Only the stretch of the listing below that runs from the line with "defects 0.45 eV" through the line with "defects 0.55 eV" is to be printed, exactly and with both ends.

**** Material for the task

A fitted model's guesses for possibly hypothetical materials (not first-principles results).

When Pd2Si(0001) with a Ti(0001) overlayer is calculated with ML-r²SCAN+rVV10 (remark: this method failed a lab check), the work of separation W_sep is 4.10 J/m^2.
We ran an ML model of a dielectric-dependent hybrid + spin-orbit coupling on PbHfO3/Ba0.5Ca0.5TiO3 on CaZrO3(001) (remark: this method failed a lab check) and found that its VBO (PbHfO3 relative to Ba0.5Ca0.5TiO3) is 0.60 eV.
We ran ML-r2SCAN meta-GGA on monoclinic Ca4SiN4 (P2_1/c, #14) (remark: without LO-TO splitting) and found that its highest Γ-point phonon frequency is 790 1/cm.
We ran ML-r²SCAN+rVV10 on C7H7Sr2NdO8 (P-1) and found that its compression modulus is 49.9 GPa.
We ran ML-HSE06 + spin-orbit coupling on the InGaAs (In fraction 0.5)/AlGaAs (Al fraction 0.125) interface on a (001) Al0.9375Ga0.0625As substrate (remark: this method failed a lab check) and found that its VBO (In0.5Ga0.5As relative to Al0.125Ga0.875As) is 0.24 eV.
When orthorhombic In8IrBe6Si9 (Cmmm, #65) is calculated with ML-r2SCAN meta-GGA, the modulus of elasticity in shear is 31.9 GPa.
When orthorhombic La3NbFe14B3 (Amm2, #38) is calculated with ML-r2SCAN meta-GGA, the predicted electronic band gap is 0.00 eV.
We ran ML-DFT-LDA on the (001) surface of Zr2Si (I4/mcm) and found that its work function is 4.50 eV.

Estimates, from a fitted model

For each compound: ML-estimated elastic constant C11 [GPa]; ML-estimated highest zone-center phonon frequency [cm-1]; ML-estimated thermal conductivity [W/(m K)]; ML-estimated melting point [K]; ML-estimated formation enthalpy [eV/atom]
Ba₃.₈₈Sr₀.₁₂As₂.₆ 59 172 0.73 1543 -1.24
LaCo 81 203 10 1107 -0.09
Li₃InI₆ 21.5 295 0.58 623 -1.08
Li₀.₀₆Ni₀.₉₄ 266 333 110 1600 -0.02
Ni₃.₀₄Al₀.₇₉₂Si₀.₀₈₈Ta₀.₀₈ 248 349 19 1549 -0.41
aluminum vanadate 253 1017 4.4 1476 -2.80
Al₀.₁₆In₀.₆₄Co₆.₃₂Nb₀.₈₈ 242 305 18 1464 -0.08
CaNaF3 (space group Pm-3m) 120 413 3.6 1290 -3.71
Yb4Pm2Ge4O17 228 847 3.3 2093 -3.05
CaBr0.06I0.94F 65 353 1.9 1112 -3.03
VTiFe 260 338 19 1635 -0.21
WO₂.₃F₀.₇ 344 1011 15 1384 -2.28
Tl3PS3 (space group R3m) 31.8 462 0.45 636 -0.39
CeO₆ (space group Pm-3m) 71 1149 2.9 730 -1.44
Ce₃Sn₁₃Pd₄ 123 191 12 1153 -0.61
ZrCd₂Fe₂Si₃ 233 410 3.6 1411 -0.36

# Neural-network predictions for known or invented materials

* TaCr3 (space group #187), (Cr_Ta + Ta_Cr) defect complex, charge: 0: ML-r2SCAN formation energy of a pair of neighbouring anti-site defects 0.38 eV
* ordered HfIn0.5Ga0.5Ni4 (space group #65), (In_Ga + Ga_In) defect complex, charge: 0: ML-r2SCAN formation energy of a pair of neighbouring anti-site defects 0.05 eV
* MnPd4 (space group Im-3m), Pd and Mn on each other's sites, charge: 0: ML-r2SCAN formation energy of a pair of neighbouring anti-site defects 0.34 eV
* GeEuS2 (space group #166), (Eu_Ge + Ge_Eu) defect complex, charge: 0: ML-r²SCAN+rVV10 formation energy of a pair of neighbouring anti-site defects 0.84 eV
* Hf2Ge (space group I4/mcm), Ge and Hf on each other's sites, charge: 0: ML-r2SCAN formation energy of a pair of neighbouring anti-site defects 4.91 eV
* TiCuSi (space group #139), (Cu_Si + Si_Cu) defect complex, charge: 0: ML-r2SCAN formation energy of a pair of neighbouring anti-site defects 1.48 eV
* TbAg2Si2 (space group P4/nmm), Ag and Si on each other's sites, charge: 0: ML-r2SCAN formation energy of a pair of neighbouring anti-site defects 0.45 eV
* Cu3Si (tricopper silicide) (space group #221), (Cu_Si + Si_Cu) defect complex, charge: 0: ML-r2SCAN formation energy of a pair of neighbouring anti-site defects 0.53 eV
* MgGa2TiN4 (space group I-42m), Ga and Mg on each other's sites, charge: 0: ML-r2SCAN formation energy of a pair of neighbouring anti-site defects 0.28 eV
* Li2MgPd3O8 (space group #166), (Mg_Li + Li_Mg) defect complex, charge: 0: ML-r2SCAN formation energy of a pair of neighbouring anti-site defects 0.55 eV
* W8TcSi (space group #51), (Si_W + W_Si) defect complex, charge: 0: ML-r2SCAN formation energy of a pair of neighbouring anti-site defects 0.68 eV
* TaSbF10 (space group #2), (Ta_Sb + Sb_Ta) defect complex, charge: 0: ML-r²SCAN+rVV10 formation energy of a pair of neighbouring anti-site defects 0.25 eV
* SrMgAg2 (space group #51), (Ag_Mg + Mg_Ag) defect complex, charge: 0: ML-r2SCAN formation energy of a pair of neighbouring anti-site defects 0.33 eV
* WBe2C2 (space group P63/mmc), Be and C on each other's sites, charge: 0: ML-r2SCAN formation energy of a pair of neighbouring anti-site defects 5.35 eV
* LaPdAs (space group #198), (Pd_As + As_Pd) defect complex, charge: 0: ML-r2SCAN formation energy of a pair of neighbouring anti-site defects 2.02 eV
* Al12Sb5As2P5 (space group Cm), Al and As on each other's sites, charge: 0: ML-r²SCAN+rVV10 formation energy of a pair of neighbouring anti-site defects 2.87 eV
# Output of a DFT surrogate for materials that may not exist (not simulated directly)

TaPd₂Si₂ (space group P3̄m1)
functional: ML-r2SCAN
formation energy: -0.44 eV/atom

Estimates, from a fitted model

For each compound: ML-estimated volume per atom [Å³]; ML-estimated thermal conductivity [W/(m K)]; ML-estimated bulk modulus K [GPa]; ML-estimated enthalpy of formation ΔH_f [eV atom⁻¹]
CoH5S2C4N: 12.21 2.2 15.9 -0.06
Te0.85S0.15: 32.0 1.3 18.9 -0.01
N5.6C2.4H8Hg2O4S: 11.12 0.9 18.6 -0.29
YPCu2O6: 11.83 3.0 92 -2.31
BaPH10S3O5 (P-1): 12.28 0.8 19.1 -1.16
CsCa0.98Tm0.02Cl2.31Br0.69: 32.8 0.9 22.5 -2.59
Sr2Ta3CN2Cl17: 25.9 0.8 17.2 -1.59
Ge2Lu2Ni (C2/m, no. 12): 18.52 13 110 -0.86
Ag2F6Hf: 13.74 1.0 57 -2.73
Zn2.67Cd0.33P2: 18.51 2.4 71 -0.34
BiGe: 26.9 13 49.7 0.00
ordered Si0.5Sn0.5F3: 13.38 1.4 29.3 -2.97
B5Co3Mg3O15: 8.58 12 173 -2.41
B6Ba2FK3O12: 13.66 1.5 49.0 -2.86
Fe17Si54: 13.19 10 148 -0.23
DyPtSb: 23.2 3.2 118 -1.28
B9FH8InN2: 10.67 1.9 18.4 -0.44
CoO6TeZn4: 12.94 2.2 115 -1.54
AuCl5Mn: 25.2 1.0 15.6 -0.81
Ge2PrZn2: 19.43 16 75 -0.52
Cs3Se4V: 38.6 0.61 15.3 -1.22
Ba4CdH3N3S2: 20.8 1.2 38.7 -1.02
BiCl10N3P2Se: 26.5 0.79 11.2 -0.53
CrHfO7Te: 11.57 5.2 171 -2.29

********

■ Answer box
* TbAg2Si2 (space group P4/nmm), Ag and Si on each other's sites, charge: 0: ML-r2SCAN formation energy of a pair of neighbouring anti-site defects 0.45 eV
* Cu3Si (tricopper silicide) (space group #221), (Cu_Si + Si_Cu) defect complex, charge: 0: ML-r2SCAN formation energy of a pair of neighbouring anti-site defects 0.53 eV
* MgGa2TiN4 (space group I-42m), Ga and Mg on each other's sites, charge: 0: ML-r2SCAN formation energy of a pair of neighbouring anti-site defects 0.28 eV
* Li2MgPd3O8 (space group #166), (Mg_Li + Li_Mg) defect complex, charge: 0: ML-r2SCAN formation energy of a pair of neighbouring anti-site defects 0.55 eV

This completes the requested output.